ABOUT THIS TASK: Please filter the data down to the lines that include the word "moment" and copy them.

▶

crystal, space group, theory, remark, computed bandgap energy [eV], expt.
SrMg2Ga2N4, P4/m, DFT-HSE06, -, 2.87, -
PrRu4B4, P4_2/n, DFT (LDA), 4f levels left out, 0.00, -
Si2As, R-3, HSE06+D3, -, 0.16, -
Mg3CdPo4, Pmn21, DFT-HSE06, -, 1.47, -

◀
▶

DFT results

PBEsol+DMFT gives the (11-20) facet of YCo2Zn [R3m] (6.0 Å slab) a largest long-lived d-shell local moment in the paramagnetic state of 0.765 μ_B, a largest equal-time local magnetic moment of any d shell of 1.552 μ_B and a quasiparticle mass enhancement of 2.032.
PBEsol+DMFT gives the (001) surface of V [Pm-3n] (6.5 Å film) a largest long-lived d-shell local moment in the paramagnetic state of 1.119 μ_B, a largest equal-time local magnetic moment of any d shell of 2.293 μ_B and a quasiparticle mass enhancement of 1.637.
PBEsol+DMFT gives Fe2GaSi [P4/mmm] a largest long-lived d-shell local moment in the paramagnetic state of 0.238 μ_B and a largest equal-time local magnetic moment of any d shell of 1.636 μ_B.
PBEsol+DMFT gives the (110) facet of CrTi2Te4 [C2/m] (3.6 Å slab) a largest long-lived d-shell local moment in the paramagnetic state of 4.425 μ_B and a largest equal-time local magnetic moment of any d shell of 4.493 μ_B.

◀

ANSWER FOR THE TASK:
PBEsol+DMFT gives the (11-20) facet of YCo2Zn [R3m] (6.0 Å slab) a largest long-lived d-shell local moment in the paramagnetic state of 0.765 μ_B, a largest equal-time local magnetic moment of any d shell of 1.552 μ_B and a quasiparticle mass enhancement of 2.032.
PBEsol+DMFT gives the (001) surface of V [Pm-3n] (6.5 Å film) a largest long-lived d-shell local moment in the paramagnetic state of 1.119 μ_B, a largest equal-time local magnetic moment of any d shell of 2.293 μ_B and a quasiparticle mass enhancement of 1.637.
PBEsol+DMFT gives Fe2GaSi [P4/mmm] a largest long-lived d-shell local moment in the paramagnetic state of 0.238 μ_B and a largest equal-time local magnetic moment of any d shell of 1.636 μ_B.
PBEsol+DMFT gives the (110) facet of CrTi2Te4 [C2/m] (3.6 Å slab) a largest long-lived d-shell local moment in the paramagnetic state of 4.425 μ_B and a largest equal-time local magnetic moment of any d shell of 4.493 μ_B.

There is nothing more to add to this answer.